### Directions
In the records below, find the line that contains "O 9.703 4.17 13.812" and the line that contains "Hf 4.731 5.329 21.18". Set down exactly those lines and every line between them, and nothing more.

Data provided START

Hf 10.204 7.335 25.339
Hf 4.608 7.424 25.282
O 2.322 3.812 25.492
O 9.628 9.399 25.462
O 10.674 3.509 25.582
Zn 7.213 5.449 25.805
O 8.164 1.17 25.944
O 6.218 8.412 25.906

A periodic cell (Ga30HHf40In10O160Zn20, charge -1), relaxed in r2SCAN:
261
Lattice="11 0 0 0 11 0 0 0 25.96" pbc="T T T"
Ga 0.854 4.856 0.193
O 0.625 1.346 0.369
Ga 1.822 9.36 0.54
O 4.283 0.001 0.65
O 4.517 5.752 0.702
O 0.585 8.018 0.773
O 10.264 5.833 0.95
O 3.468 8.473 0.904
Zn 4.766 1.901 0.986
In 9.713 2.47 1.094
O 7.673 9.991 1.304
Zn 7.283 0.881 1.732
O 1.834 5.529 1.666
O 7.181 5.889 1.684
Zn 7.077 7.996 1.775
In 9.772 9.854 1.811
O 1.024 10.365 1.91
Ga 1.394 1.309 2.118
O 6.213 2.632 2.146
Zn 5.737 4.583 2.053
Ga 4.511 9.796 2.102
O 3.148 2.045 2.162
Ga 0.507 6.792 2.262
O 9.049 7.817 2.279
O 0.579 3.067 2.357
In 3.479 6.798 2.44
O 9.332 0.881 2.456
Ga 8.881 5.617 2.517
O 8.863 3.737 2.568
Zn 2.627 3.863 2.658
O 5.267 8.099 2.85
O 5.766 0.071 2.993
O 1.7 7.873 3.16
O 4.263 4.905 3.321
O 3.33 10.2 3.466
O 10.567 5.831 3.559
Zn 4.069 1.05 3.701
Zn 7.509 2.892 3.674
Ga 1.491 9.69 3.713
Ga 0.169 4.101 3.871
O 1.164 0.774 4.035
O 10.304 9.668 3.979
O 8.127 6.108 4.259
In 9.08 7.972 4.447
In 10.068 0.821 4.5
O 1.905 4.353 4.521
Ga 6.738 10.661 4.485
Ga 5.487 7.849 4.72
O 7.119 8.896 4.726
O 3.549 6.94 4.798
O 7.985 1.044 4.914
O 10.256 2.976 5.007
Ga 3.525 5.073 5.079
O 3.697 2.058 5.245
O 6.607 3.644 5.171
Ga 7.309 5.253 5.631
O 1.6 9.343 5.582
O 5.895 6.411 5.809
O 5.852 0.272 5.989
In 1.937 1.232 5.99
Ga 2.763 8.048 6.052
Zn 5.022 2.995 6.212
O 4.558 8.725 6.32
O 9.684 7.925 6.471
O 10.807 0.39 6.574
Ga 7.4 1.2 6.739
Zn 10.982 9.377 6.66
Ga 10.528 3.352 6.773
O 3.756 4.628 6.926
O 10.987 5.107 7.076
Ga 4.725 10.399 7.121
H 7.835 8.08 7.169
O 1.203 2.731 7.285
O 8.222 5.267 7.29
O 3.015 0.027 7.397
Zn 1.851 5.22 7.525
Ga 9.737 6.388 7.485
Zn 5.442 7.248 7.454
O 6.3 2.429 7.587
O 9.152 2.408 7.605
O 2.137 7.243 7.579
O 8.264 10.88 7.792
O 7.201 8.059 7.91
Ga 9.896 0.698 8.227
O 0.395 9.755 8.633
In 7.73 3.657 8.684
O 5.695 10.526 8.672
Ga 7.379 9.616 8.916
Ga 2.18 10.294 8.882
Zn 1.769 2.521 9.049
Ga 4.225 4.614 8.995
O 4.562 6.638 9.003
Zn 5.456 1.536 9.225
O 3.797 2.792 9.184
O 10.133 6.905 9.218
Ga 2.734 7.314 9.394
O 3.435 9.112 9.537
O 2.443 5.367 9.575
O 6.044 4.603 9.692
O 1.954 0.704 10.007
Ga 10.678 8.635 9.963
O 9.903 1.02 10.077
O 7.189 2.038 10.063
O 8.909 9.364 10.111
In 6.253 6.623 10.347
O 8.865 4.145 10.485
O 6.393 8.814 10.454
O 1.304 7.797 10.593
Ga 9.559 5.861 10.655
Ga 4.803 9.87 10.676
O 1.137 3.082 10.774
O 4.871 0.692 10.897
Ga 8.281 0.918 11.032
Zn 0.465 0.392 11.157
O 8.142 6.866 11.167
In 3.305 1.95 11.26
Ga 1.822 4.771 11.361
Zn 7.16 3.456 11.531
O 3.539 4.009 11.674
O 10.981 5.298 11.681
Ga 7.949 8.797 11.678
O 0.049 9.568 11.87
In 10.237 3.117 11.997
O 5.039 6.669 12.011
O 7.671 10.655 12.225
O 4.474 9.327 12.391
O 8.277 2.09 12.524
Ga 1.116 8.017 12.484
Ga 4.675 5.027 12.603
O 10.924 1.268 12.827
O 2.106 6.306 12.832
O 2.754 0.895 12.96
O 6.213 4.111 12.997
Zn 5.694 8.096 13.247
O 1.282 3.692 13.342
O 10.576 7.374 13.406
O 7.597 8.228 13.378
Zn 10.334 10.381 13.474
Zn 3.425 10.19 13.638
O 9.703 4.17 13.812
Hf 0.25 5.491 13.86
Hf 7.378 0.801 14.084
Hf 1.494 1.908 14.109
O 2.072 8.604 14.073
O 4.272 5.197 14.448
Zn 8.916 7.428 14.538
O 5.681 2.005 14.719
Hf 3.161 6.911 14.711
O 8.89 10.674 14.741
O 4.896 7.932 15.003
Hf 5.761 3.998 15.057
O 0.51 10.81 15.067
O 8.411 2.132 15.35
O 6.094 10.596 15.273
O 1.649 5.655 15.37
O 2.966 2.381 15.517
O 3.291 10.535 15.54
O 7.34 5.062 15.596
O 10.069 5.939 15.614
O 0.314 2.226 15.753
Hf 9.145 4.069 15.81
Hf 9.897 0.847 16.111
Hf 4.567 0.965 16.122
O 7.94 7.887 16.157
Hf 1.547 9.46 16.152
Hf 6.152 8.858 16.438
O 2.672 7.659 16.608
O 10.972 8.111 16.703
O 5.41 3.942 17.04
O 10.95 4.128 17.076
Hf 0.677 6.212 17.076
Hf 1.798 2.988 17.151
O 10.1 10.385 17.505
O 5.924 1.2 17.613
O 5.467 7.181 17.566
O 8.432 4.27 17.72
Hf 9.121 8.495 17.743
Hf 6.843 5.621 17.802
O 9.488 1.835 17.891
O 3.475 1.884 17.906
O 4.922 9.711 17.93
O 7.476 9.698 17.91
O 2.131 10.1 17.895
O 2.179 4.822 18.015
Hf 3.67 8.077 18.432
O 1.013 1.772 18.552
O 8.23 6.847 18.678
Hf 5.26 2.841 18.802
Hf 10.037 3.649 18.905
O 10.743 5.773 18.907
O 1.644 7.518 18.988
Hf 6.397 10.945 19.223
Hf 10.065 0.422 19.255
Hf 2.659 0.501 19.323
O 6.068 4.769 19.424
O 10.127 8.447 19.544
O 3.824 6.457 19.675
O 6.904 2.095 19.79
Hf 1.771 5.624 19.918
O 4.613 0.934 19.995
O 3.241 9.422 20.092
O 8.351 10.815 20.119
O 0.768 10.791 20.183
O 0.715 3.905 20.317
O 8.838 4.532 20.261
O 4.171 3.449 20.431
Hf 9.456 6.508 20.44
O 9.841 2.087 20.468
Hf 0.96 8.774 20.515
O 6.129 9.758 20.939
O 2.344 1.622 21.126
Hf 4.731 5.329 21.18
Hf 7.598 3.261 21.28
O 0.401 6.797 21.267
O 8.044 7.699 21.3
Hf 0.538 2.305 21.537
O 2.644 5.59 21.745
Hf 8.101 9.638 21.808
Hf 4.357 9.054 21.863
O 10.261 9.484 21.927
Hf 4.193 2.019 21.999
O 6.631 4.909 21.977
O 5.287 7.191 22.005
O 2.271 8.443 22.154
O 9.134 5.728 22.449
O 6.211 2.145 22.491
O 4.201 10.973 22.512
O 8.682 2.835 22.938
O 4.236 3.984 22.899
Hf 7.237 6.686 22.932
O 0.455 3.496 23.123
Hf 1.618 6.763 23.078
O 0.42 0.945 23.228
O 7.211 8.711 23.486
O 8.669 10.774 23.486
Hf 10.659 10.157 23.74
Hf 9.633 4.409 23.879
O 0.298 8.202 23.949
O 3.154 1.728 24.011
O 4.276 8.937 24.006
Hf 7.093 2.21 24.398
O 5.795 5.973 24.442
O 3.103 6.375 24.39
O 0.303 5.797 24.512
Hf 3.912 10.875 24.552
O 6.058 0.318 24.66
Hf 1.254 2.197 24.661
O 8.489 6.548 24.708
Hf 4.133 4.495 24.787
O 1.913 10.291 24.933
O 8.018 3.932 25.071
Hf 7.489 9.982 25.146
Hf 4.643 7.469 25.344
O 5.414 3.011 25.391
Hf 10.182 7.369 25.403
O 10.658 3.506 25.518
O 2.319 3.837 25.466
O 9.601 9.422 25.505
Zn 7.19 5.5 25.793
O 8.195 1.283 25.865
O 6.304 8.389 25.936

Data provided END

### Solution for this exercise
O 9.703 4.17 13.812
Hf 0.25 5.491 13.86
Hf 7.378 0.801 14.084
Hf 1.494 1.908 14.109
O 2.072 8.604 14.073
O 4.272 5.197 14.448
Zn 8.916 7.428 14.538
O 5.681 2.005 14.719
Hf 3.161 6.911 14.711
O 8.89 10.674 14.741
O 4.896 7.932 15.003
Hf 5.761 3.998 15.057
O 0.51 10.81 15.067
O 8.411 2.132 15.35
O 6.094 10.596 15.273
O 1.649 5.655 15.37
O 2.966 2.381 15.517
O 3.291 10.535 15.54
O 7.34 5.062 15.596
O 10.069 5.939 15.614
O 0.314 2.226 15.753
Hf 9.145 4.069 15.81
Hf 9.897 0.847 16.111
Hf 4.567 0.965 16.122
O 7.94 7.887 16.157
Hf 1.547 9.46 16.152
Hf 6.152 8.858 16.438
O 2.672 7.659 16.608
O 10.972 8.111 16.703
O 5.41 3.942 17.04
O 10.95 4.128 17.076
Hf 0.677 6.212 17.076
Hf 1.798 2.988 17.151
O 10.1 10.385 17.505
O 5.924 1.2 17.613
O 5.467 7.181 17.566
O 8.432 4.27 17.72
Hf 9.121 8.495 17.743
Hf 6.843 5.621 17.802
O 9.488 1.835 17.891
O 3.475 1.884 17.906
O 4.922 9.711 17.93
O 7.476 9.698 17.91
O 2.131 10.1 17.895
O 2.179 4.822 18.015
Hf 3.67 8.077 18.432
O 1.013 1.772 18.552
O 8.23 6.847 18.678
Hf 5.26 2.841 18.802
Hf 10.037 3.649 18.905
O 10.743 5.773 18.907
O 1.644 7.518 18.988
Hf 6.397 10.945 19.223
Hf 10.065 0.422 19.255
Hf 2.659 0.501 19.323
O 6.068 4.769 19.424
O 10.127 8.447 19.544
O 3.824 6.457 19.675
O 6.904 2.095 19.79
Hf 1.771 5.624 19.918
O 4.613 0.934 19.995
O 3.241 9.422 20.092
O 8.351 10.815 20.119
O 0.768 10.791 20.183
O 0.715 3.905 20.317
O 8.838 4.532 20.261
O 4.171 3.449 20.431
Hf 9.456 6.508 20.44
O 9.841 2.087 20.468
Hf 0.96 8.774 20.515
O 6.129 9.758 20.939
O 2.344 1.622 21.126
Hf 4.731 5.329 21.18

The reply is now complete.